▶ [Exercise]:
Below are the records; print them all without any alteration.

-- Information given follows --

Calculated properties

Crystal; Symmetry; Case; Functional; Result; experiment
Ta2Te9; P-1; -; AMSET without the carriers' screening of phonons (r2SCAN's bands fitted to HSE06's, with spin-orbit coupling); "n-type carrier mobility at 300 K computed with AMSET 29 cm²/Vs; n-type PF_max at 300 K calculated with AMSET 13.3 μW/(cm K²); AMSET thermopower at n = 10¹⁹ cm⁻³ and T = 300 K -400 μV K⁻¹; peak dimensionless figure of merit for electron carriers at 300 K with an assumed phonon thermal conductivity κph 0.33; AMSET electron mobility along the second-best axis at 300 K 16 cm²/Vs; electron POP scattering rate at 300 K (undoped crystal) 43.2 per ps"; -
PbSc2Te4; C2/m; temperature: 300, carriers: electrons, doping: 19; AMSET, without screening, in r2SCAN with spin-orbit coupling; "n-type carrier mobility at 300 K computed with AMSET 63 cm²/Vs; AMSET thermopower at n = 10¹⁹ cm⁻³ and T = 300 K -271 μV K⁻¹; n-type PF_max at 300 K calculated with AMSET 11.4 μW/(cm K²)"; -
orthorhombic perovskite strontium stannate; Pnma; temperature: 300, carriers: electrons, doping: 19; AMSET in r2SCAN with spin-orbit coupling; "n-type carrier mobility at 300 K computed with AMSET 76 cm²/Vs; AMSET thermopower at n = 10¹⁹ cm⁻³ and T = 300 K -139 μV K⁻¹; n-type PF_max at 300 K calculated with AMSET 3.1 μW/(cm K²)"; electron mobility 55 cm²/(V s) (n-type)
Cd2TeSe; P-4m2; temperature: 300, bands: hse06, carriers: electrons, doping: 19; AMSET (r2SCAN's bands fitted to HSE06's, with spin-orbit coupling); "n-type carrier mobility at 300 K computed with AMSET 520 cm²/Vs; AMSET electron mobility along the second-best axis at 300 K 515 cm²/Vs; relative contribution of polar optical phonons to electron scattering in the pure crystal at 300 K 97 %; electron POP scattering rate at 300 K (undoped crystal) 29.9 per ps; electron mobility at n = 10¹⁹ cm⁻³ and 300 K (AMSET) 523 cm²/Vs; σ (AMSET, ne = 10¹⁹ cm⁻³, T = 300 K) 838 S/cm"; -
orthorhombic zinc tin nitride; Pna21; -; AMSET without the carriers' screening of phonons (r2SCAN's bands fitted to HSE06's, with spin-orbit coupling); "n-type carrier mobility at 300 K computed with AMSET 2114 cm²/Vs; n-type PF_max at 300 K calculated with AMSET 5.2 μW/(cm K²); AMSET thermopower at n = 10¹⁹ cm⁻³ and T = 300 K -72 μV K⁻¹; peak dimensionless figure of merit for electron carriers at 300 K with an assumed phonon thermal conductivity κph 0.15; AMSET electron mobility along the second-best axis at 300 K 2077 cm²/Vs; electron POP scattering rate at 300 K (undoped crystal) 5.1 per ps"; ZnSnN2 (amorphous): electron mobility 5.54 cm²/(V s) (nanostructure, film, 8.4e+18 carriers per cm³, Hall mobility, n-type, annealed at 350 °C, X-ray amorphous, nanocrystalline, Hall effect)
AgGaTe2; I-42d; temperature: 300, bands: hse06, carriers: electrons, doping: 19; AMSET without the carriers' screening of phonons (r2SCAN's bands fitted to HSE06's, with spin-orbit coupling); "n-type carrier mobility at 300 K computed with AMSET 1390 cm²/Vs; AMSET electron mobility along the second-best axis at 300 K 1313 cm²/Vs; relative contribution of polar optical phonons to electron scattering in the pure crystal at 300 K 94 %; electron POP scattering rate at 300 K (undoped crystal) 11.2 per ps; electron mobility at n = 10¹⁹ cm⁻³ and 300 K (AMSET) 488 cm²/Vs; σ (AMSET, ne = 10¹⁹ cm⁻³, T = 300 K) 782 S/cm"; -
Ag2ZnSnS4; I-42m; -; AMSET without the carriers' screening of phonons (r2SCAN's bands fitted to HSE06's, with spin-orbit coupling); "n-type carrier mobility at 300 K computed with AMSET 342 cm²/Vs; n-type PF_max at 300 K calculated with AMSET 3.4 μW/(cm K²); AMSET thermopower at n = 10¹⁹ cm⁻³ and T = 300 K -116 μV K⁻¹; peak dimensionless figure of merit for electron carriers at 300 K with an assumed phonon thermal conductivity κph 0.09; AMSET electron mobility along the second-best axis at 300 K 361 cm²/Vs; electron POP scattering rate at 300 K (undoped crystal) 23.1 per ps"; -
ilmenite-type lithium metaarsenate; -; temperature: 300, carriers: electrons, doping: 19; AMSET in r2SCAN with spin-orbit coupling; "n-type carrier mobility at 300 K computed with AMSET 86 cm²/Vs; AMSET thermopower at n = 10¹⁹ cm⁻³ and T = 300 K -193 μV K⁻¹; n-type PF_max at 300 K calculated with AMSET 3.6 μW/(cm K²)"; -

-- Information given concluded --

▶ [Final answer]:
Calculated properties

Crystal; Symmetry; Case; Functional; Result; experiment
Ta2Te9; P-1; -; AMSET without the carriers' screening of phonons (r2SCAN's bands fitted to HSE06's, with spin-orbit coupling); "n-type carrier mobility at 300 K computed with AMSET 29 cm²/Vs; n-type PF_max at 300 K calculated with AMSET 13.3 μW/(cm K²); AMSET thermopower at n = 10¹⁹ cm⁻³ and T = 300 K -400 μV K⁻¹; peak dimensionless figure of merit for electron carriers at 300 K with an assumed phonon thermal conductivity κph 0.33; AMSET electron mobility along the second-best axis at 300 K 16 cm²/Vs; electron POP scattering rate at 300 K (undoped crystal) 43.2 per ps"; -
PbSc2Te4; C2/m; temperature: 300, carriers: electrons, doping: 19; AMSET, without screening, in r2SCAN with spin-orbit coupling; "n-type carrier mobility at 300 K computed with AMSET 63 cm²/Vs; AMSET thermopower at n = 10¹⁹ cm⁻³ and T = 300 K -271 μV K⁻¹; n-type PF_max at 300 K calculated with AMSET 11.4 μW/(cm K²)"; -
orthorhombic perovskite strontium stannate; Pnma; temperature: 300, carriers: electrons, doping: 19; AMSET in r2SCAN with spin-orbit coupling; "n-type carrier mobility at 300 K computed with AMSET 76 cm²/Vs; AMSET thermopower at n = 10¹⁹ cm⁻³ and T = 300 K -139 μV K⁻¹; n-type PF_max at 300 K calculated with AMSET 3.1 μW/(cm K²)"; electron mobility 55 cm²/(V s) (n-type)
Cd2TeSe; P-4m2; temperature: 300, bands: hse06, carriers: electrons, doping: 19; AMSET (r2SCAN's bands fitted to HSE06's, with spin-orbit coupling); "n-type carrier mobility at 300 K computed with AMSET 520 cm²/Vs; AMSET electron mobility along the second-best axis at 300 K 515 cm²/Vs; relative contribution of polar optical phonons to electron scattering in the pure crystal at 300 K 97 %; electron POP scattering rate at 300 K (undoped crystal) 29.9 per ps; electron mobility at n = 10¹⁹ cm⁻³ and 300 K (AMSET) 523 cm²/Vs; σ (AMSET, ne = 10¹⁹ cm⁻³, T = 300 K) 838 S/cm"; -
orthorhombic zinc tin nitride; Pna21; -; AMSET without the carriers' screening of phonons (r2SCAN's bands fitted to HSE06's, with spin-orbit coupling); "n-type carrier mobility at 300 K computed with AMSET 2114 cm²/Vs; n-type PF_max at 300 K calculated with AMSET 5.2 μW/(cm K²); AMSET thermopower at n = 10¹⁹ cm⁻³ and T = 300 K -72 μV K⁻¹; peak dimensionless figure of merit for electron carriers at 300 K with an assumed phonon thermal conductivity κph 0.15; AMSET electron mobility along the second-best axis at 300 K 2077 cm²/Vs; electron POP scattering rate at 300 K (undoped crystal) 5.1 per ps"; ZnSnN2 (amorphous): electron mobility 5.54 cm²/(V s) (nanostructure, film, 8.4e+18 carriers per cm³, Hall mobility, n-type, annealed at 350 °C, X-ray amorphous, nanocrystalline, Hall effect)
AgGaTe2; I-42d; temperature: 300, bands: hse06, carriers: electrons, doping: 19; AMSET without the carriers' screening of phonons (r2SCAN's bands fitted to HSE06's, with spin-orbit coupling); "n-type carrier mobility at 300 K computed with AMSET 1390 cm²/Vs; AMSET electron mobility along the second-best axis at 300 K 1313 cm²/Vs; relative contribution of polar optical phonons to electron scattering in the pure crystal at 300 K 94 %; electron POP scattering rate at 300 K (undoped crystal) 11.2 per ps; electron mobility at n = 10¹⁹ cm⁻³ and 300 K (AMSET) 488 cm²/Vs; σ (AMSET, ne = 10¹⁹ cm⁻³, T = 300 K) 782 S/cm"; -
Ag2ZnSnS4; I-42m; -; AMSET without the carriers' screening of phonons (r2SCAN's bands fitted to HSE06's, with spin-orbit coupling); "n-type carrier mobility at 300 K computed with AMSET 342 cm²/Vs; n-type PF_max at 300 K calculated with AMSET 3.4 μW/(cm K²); AMSET thermopower at n = 10¹⁹ cm⁻³ and T = 300 K -116 μV K⁻¹; peak dimensionless figure of merit for electron carriers at 300 K with an assumed phonon thermal conductivity κph 0.09; AMSET electron mobility along the second-best axis at 300 K 361 cm²/Vs; electron POP scattering rate at 300 K (undoped crystal) 23.1 per ps"; -
ilmenite-type lithium metaarsenate; -; temperature: 300, carriers: electrons, doping: 19; AMSET in r2SCAN with spin-orbit coupling; "n-type carrier mobility at 300 K computed with AMSET 86 cm²/Vs; AMSET thermopower at n = 10¹⁹ cm⁻³ and T = 300 K -193 μV K⁻¹; n-type PF_max at 300 K calculated with AMSET 3.6 μW/(cm K²)"; -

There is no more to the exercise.